WHAT TO PRODUCE: Transcribe each record exactly as it appears.

———

Simulation summary

formula & symmetry & case & functional & remark & result \\
\hline
a Si dangling bond (backed by two Si and one O) near the interface of Al2O3 on Si(001) & - & 0.6 Å into the Si from interface 1, the upper (001) face of Si against Al2O3, total charge 0, reaction: Si• + H2O → Si-OH + H & HISS & one path at one site in one model; the released atom ends up bonded, not free; an end point may not be fully relaxed; more than one step, with one saddle converged; not checked against measurements & back-reaction barrier, Eb,rev 0.95 eV \\
free-standing (101) slab of tetragonal (P42/nmc) HfO2 with 6 cation layers & - & indexed on a 3.6 × 3.6 × 5.2 Å cell, bare, doped with 1 La for Hf and 1 interstitial H per 45 Å² cell, dopants in the second cation layer & LDA on r²SCAN+rVV10 geometries & the same calculation in r2SCAN+rVV10 missed its lab check; the doped film is only metastable; the doped film is only metastable with the dopants in the middle & energy of segregation from the slab's innermost layers (negative when energetically favourable) -0.844 eV per La \\
second intermediate in the aqueous cleavage of the Si-Cl bond of SiCl3-Cl by water (helped by HF) & - & 3 further explicit waters, etchant at 1 mol/L, associative path; at this point: adduct & ωB97M-V/SMD//B3LYP-D4 & - & Si-Cl Wiberg bond order (bond to the leaving group) 0.64; intrinsic atomic orbital (IAO) charge on the Si center 1.35 e; IAO-derived partial atomic charge on the Cl being displaced -0.51 e \\
reaction Ni(iPr-amd)2* → Ni(CH3CH(CH2)NC(CH3)NCH(CH3)CH3)(iPr-amd)* + H* on Al/Ni-terminated NiAl(110) precovered with 0.6 iPr-amd per nm² & - & 1.64 nm² cell, iPr-amd: N,N'-diisopropylacetamidinate & optB88-vdW//rev-vdW-DF2 & the same calculation in rev-vdW-DF2 missed its lab check on clean surfaces' barriers; the clean surface was searched harder than the layer & change in transition-state energy from the clean surface, with both energies relative to the gas 0.30 eV \\
gas-phase reaction [Ga(vinyl)Cl2]2 → 2 Ga(vinyl)Cl2 & - & - & CCSD(T)//PBE0-D3(BJ) & not checked against measurements & heat of dissociation at 298 K 91.4 kJ/mol \\
shorted metal-ferroelectric-metal structure of Pca2_1 Hf0.5Zr0.5O2(111) with Ru(0001) as top and bottom electrodes & - & 6 cation planes thick, ordered alloy, at +2% biaxial strain, hcp Ru strained to fit the film, abrupt single-domain model, polarization counted from cubic fluorite & r²SCAN+rVV10 & this method missed its lab check; includes any change in the interface's bonding & n-type SBH difference between polarization states (away from minus toward the electrode) -0.18 eV; Φn(P away from electrode) − Φn(P toward electrode), scaled to a thick film -0.16 eV; effective electrode screening length (λ_eff) -0.026 Å \\
gas-phase dissociative ionization e⁻ + Ir(C5Me5) → Ir⁺ + C5Me5 + 2 e⁻ & - & - & ωB97M-V//ωB97X-D3(BJ) & not checked against measurements; a ground state's spin is unsure & thermochemical threshold at 0 K 11.83 eV \\
rutile SnO2 & P42/mnm & vacancy on O's site, charge +2, no free-carrier scattering, averaged over directions & r²SCAN + T-matrix and Boltzmann transport & this method missed its lab check on dopants that give free carriers; the defect's scattering is probably a little low; a lower structure may have been missed; this charge state may not be the stable one & κL at room temperature with 1 × 10¹⁷ defects/cm³ 47.1 W/(m K); lattice thermal conductivity (LTC) with 1 × 10^18 defects/cm^3 at room temperature 46.9 W/(m K); lattice thermal conductivity (LTC) with 1 × 10^19 defects/cm^3 at room temperature 45.0 W/(m K); phonon thermal conductivity at room temperature and a defect density of 1 × 10²⁰ cm⁻³ 33.9 W/(m K); phonon thermal conductivity at room temperature and a defect density of 1 × 10²¹ cm⁻³ 15.1 W/(m K) \\
β-Si3N4 & - & substitutional Be impurity at the Si site & DD-RSH-CAM & - & nearest-neighbour Be–N distance, charge state 0 1.70 Å; off-centre displacement of the Be atom at charge 0 0.08 Å; nearest-neighbour Be–N distance, charge state -1 1.72 Å; off-centre displacement of the Be atom at charge -1 0.09 Å; nearest-neighbour Be–N distance, charge state -2 1.74 Å; off-centre displacement of the Be atom at charge -2 0.00 Å \\
reaction SiClOC(CH3)(CHC(CH3)(O))* → acac* + SiCl* on Sc/Si-terminated ScSi(010) (axes c < a < b) & - & acac: acetylacetonate & harmonic transition-state theory on RPBE//rev-vdW-DF2 & the program warned about an electronic state; a bond is so stretched that an adsorbate may be little more than its pieces; the path may rise further; only an estimate, as no saddle converged; further bonds break past the saddle & log10 of the site-normalized backward rate constant in s⁻¹ at unit coverages, 300 °C 4.3 \\
SiH3OH(ads) on Mo3Si(110) with Si termination & - & - & optB88-vdW//rev-vdW-DF2 & the same calculation in rev-vdW-DF2 missed its lab check & ΔE_ads (negative for stable adsorption) -1.44 eV; formation energy taking H2O(g), SiH4(g) and H2(g) as reference states -2.12 eV \\
gas-phase dissociative electron attachment e⁻ + ZrCpBr3 → ZrCpBr2⁻ + Br & - & - & PBE0-D3(BJ)//ωB97X-D3(BJ) & not checked against measurements; a ground state's spin is unsure & thermochemical threshold at 0 K 2.88 eV \\
wurtzite Ga0.75Sc0.25N with In on 8.33% of the cation sites & - & stress-free, one quasi-random Ga32Sc12In4N48 cell & LDA & not checked against measurements & static dielectric constant perpendicular to c at fixed strain 10.85; static relative permittivity εr along c at constant strain 13.03 \\
zinc blende GaAs & F-43m & Na interstitial defect, q = +1 & HSE06 (partly with r²SCAN force constants) + T-matrix & not checked against measurements; the defect's scattering is probably a little low; a weak resonance can come from the cell's size & resonance frequency for phonon scattering 3.7 THz \\
interstitial H atom in the vicinity of the a-Al2O3/a-In3GaZn2O8 interface & - & distance to interface 1 = 3.2 Å, in a-Al2O3, CN(O) = 1 at q = +1, CN(Al) = 3 at q = -1 & HSE & one site in one model; one charge is only metastable; this method missed its lab check & defect level (+1/-1) above EV of a-Al2O3 3.79 eV; CTL (+1/-1) depth below the a-Al2O3 CBM 1.64 eV \\
InGaZnO4 & P2/m & substitutional Hg impurity at the Ga site, Ga and Zn ordered in rows, charge 0, spin 1/2, about Cs symmetry, nucleus: O with 2 Zn at 1.94 Å, 1 Ga at 2.02 Å and 1 Hg at 2.20 Å, 2.72 Å from the atom with the most spin & r²SCAN on HSE06 geometries & in a test radical the isotropic part was over 25% off the all-electron value & ¹⁷O isotropic hyperfine coupling constant -22.3 MHz; ¹⁷O axial hyperfine parameter b with A∥ = a + 2b -21.1 MHz \\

———

SOLUTION BELOW:
Simulation summary

formula & symmetry & case & functional & remark & result \\
\hline
a Si dangling bond (backed by two Si and one O) near the interface of Al2O3 on Si(001) & - & 0.6 Å into the Si from interface 1, the upper (001) face of Si against Al2O3, total charge 0, reaction: Si• + H2O → Si-OH + H & HISS & one path at one site in one model; the released atom ends up bonded, not free; an end point may not be fully relaxed; more than one step, with one saddle converged; not checked against measurements & back-reaction barrier, Eb,rev 0.95 eV \\
free-standing (101) slab of tetragonal (P42/nmc) HfO2 with 6 cation layers & - & indexed on a 3.6 × 3.6 × 5.2 Å cell, bare, doped with 1 La for Hf and 1 interstitial H per 45 Å² cell, dopants in the second cation layer & LDA on r²SCAN+rVV10 geometries & the same calculation in r2SCAN+rVV10 missed its lab check; the doped film is only metastable; the doped film is only metastable with the dopants in the middle & energy of segregation from the slab's innermost layers (negative when energetically favourable) -0.844 eV per La \\
second intermediate in the aqueous cleavage of the Si-Cl bond of SiCl3-Cl by water (helped by HF) & - & 3 further explicit waters, etchant at 1 mol/L, associative path; at this point: adduct & ωB97M-V/SMD//B3LYP-D4 & - & Si-Cl Wiberg bond order (bond to the leaving group) 0.64; intrinsic atomic orbital (IAO) charge on the Si center 1.35 e; IAO-derived partial atomic charge on the Cl being displaced -0.51 e \\
reaction Ni(iPr-amd)2* → Ni(CH3CH(CH2)NC(CH3)NCH(CH3)CH3)(iPr-amd)* + H* on Al/Ni-terminated NiAl(110) precovered with 0.6 iPr-amd per nm² & - & 1.64 nm² cell, iPr-amd: N,N'-diisopropylacetamidinate & optB88-vdW//rev-vdW-DF2 & the same calculation in rev-vdW-DF2 missed its lab check on clean surfaces' barriers; the clean surface was searched harder than the layer & change in transition-state energy from the clean surface, with both energies relative to the gas 0.30 eV \\
gas-phase reaction [Ga(vinyl)Cl2]2 → 2 Ga(vinyl)Cl2 & - & - & CCSD(T)//PBE0-D3(BJ) & not checked against measurements & heat of dissociation at 298 K 91.4 kJ/mol \\
shorted metal-ferroelectric-metal structure of Pca2_1 Hf0.5Zr0.5O2(111) with Ru(0001) as top and bottom electrodes & - & 6 cation planes thick, ordered alloy, at +2% biaxial strain, hcp Ru strained to fit the film, abrupt single-domain model, polarization counted from cubic fluorite & r²SCAN+rVV10 & this method missed its lab check; includes any change in the interface's bonding & n-type SBH difference between polarization states (away from minus toward the electrode) -0.18 eV; Φn(P away from electrode) − Φn(P toward electrode), scaled to a thick film -0.16 eV; effective electrode screening length (λ_eff) -0.026 Å \\
gas-phase dissociative ionization e⁻ + Ir(C5Me5) → Ir⁺ + C5Me5 + 2 e⁻ & - & - & ωB97M-V//ωB97X-D3(BJ) & not checked against measurements; a ground state's spin is unsure & thermochemical threshold at 0 K 11.83 eV \\
rutile SnO2 & P42/mnm & vacancy on O's site, charge +2, no free-carrier scattering, averaged over directions & r²SCAN + T-matrix and Boltzmann transport & this method missed its lab check on dopants that give free carriers; the defect's scattering is probably a little low; a lower structure may have been missed; this charge state may not be the stable one & κL at room temperature with 1 × 10¹⁷ defects/cm³ 47.1 W/(m K); lattice thermal conductivity (LTC) with 1 × 10^18 defects/cm^3 at room temperature 46.9 W/(m K); lattice thermal conductivity (LTC) with 1 × 10^19 defects/cm^3 at room temperature 45.0 W/(m K); phonon thermal conductivity at room temperature and a defect density of 1 × 10²⁰ cm⁻³ 33.9 W/(m K); phonon thermal conductivity at room temperature and a defect density of 1 × 10²¹ cm⁻³ 15.1 W/(m K) \\
β-Si3N4 & - & substitutional Be impurity at the Si site & DD-RSH-CAM & - & nearest-neighbour Be–N distance, charge state 0 1.70 Å; off-centre displacement of the Be atom at charge 0 0.08 Å; nearest-neighbour Be–N distance, charge state -1 1.72 Å; off-centre displacement of the Be atom at charge -1 0.09 Å; nearest-neighbour Be–N distance, charge state -2 1.74 Å; off-centre displacement of the Be atom at charge -2 0.00 Å \\
reaction SiClOC(CH3)(CHC(CH3)(O))* → acac* + SiCl* on Sc/Si-terminated ScSi(010) (axes c < a < b) & - & acac: acetylacetonate & harmonic transition-state theory on RPBE//rev-vdW-DF2 & the program warned about an electronic state; a bond is so stretched that an adsorbate may be little more than its pieces; the path may rise further; only an estimate, as no saddle converged; further bonds break past the saddle & log10 of the site-normalized backward rate constant in s⁻¹ at unit coverages, 300 °C 4.3 \\
SiH3OH(ads) on Mo3Si(110) with Si termination & - & - & optB88-vdW//rev-vdW-DF2 & the same calculation in rev-vdW-DF2 missed its lab check & ΔE_ads (negative for stable adsorption) -1.44 eV; formation energy taking H2O(g), SiH4(g) and H2(g) as reference states -2.12 eV \\
gas-phase dissociative electron attachment e⁻ + ZrCpBr3 → ZrCpBr2⁻ + Br & - & - & PBE0-D3(BJ)//ωB97X-D3(BJ) & not checked against measurements; a ground state's spin is unsure & thermochemical threshold at 0 K 2.88 eV \\
wurtzite Ga0.75Sc0.25N with In on 8.33% of the cation sites & - & stress-free, one quasi-random Ga32Sc12In4N48 cell & LDA & not checked against measurements & static dielectric constant perpendicular to c at fixed strain 10.85; static relative permittivity εr along c at constant strain 13.03 \\
zinc blende GaAs & F-43m & Na interstitial defect, q = +1 & HSE06 (partly with r²SCAN force constants) + T-matrix & not checked against measurements; the defect's scattering is probably a little low; a weak resonance can come from the cell's size & resonance frequency for phonon scattering 3.7 THz \\
interstitial H atom in the vicinity of the a-Al2O3/a-In3GaZn2O8 interface & - & distance to interface 1 = 3.2 Å, in a-Al2O3, CN(O) = 1 at q = +1, CN(Al) = 3 at q = -1 & HSE & one site in one model; one charge is only metastable; this method missed its lab check & defect level (+1/-1) above EV of a-Al2O3 3.79 eV; CTL (+1/-1) depth below the a-Al2O3 CBM 1.64 eV \\
InGaZnO4 & P2/m & substitutional Hg impurity at the Ga site, Ga and Zn ordered in rows, charge 0, spin 1/2, about Cs symmetry, nucleus: O with 2 Zn at 1.94 Å, 1 Ga at 2.02 Å and 1 Hg at 2.20 Å, 2.72 Å from the atom with the most spin & r²SCAN on HSE06 geometries & in a test radical the isotropic part was over 25% off the all-electron value & ¹⁷O isotropic hyperfine coupling constant -22.3 MHz; ¹⁷O axial hyperfine parameter b with A∥ = a + 2b -21.1 MHz \\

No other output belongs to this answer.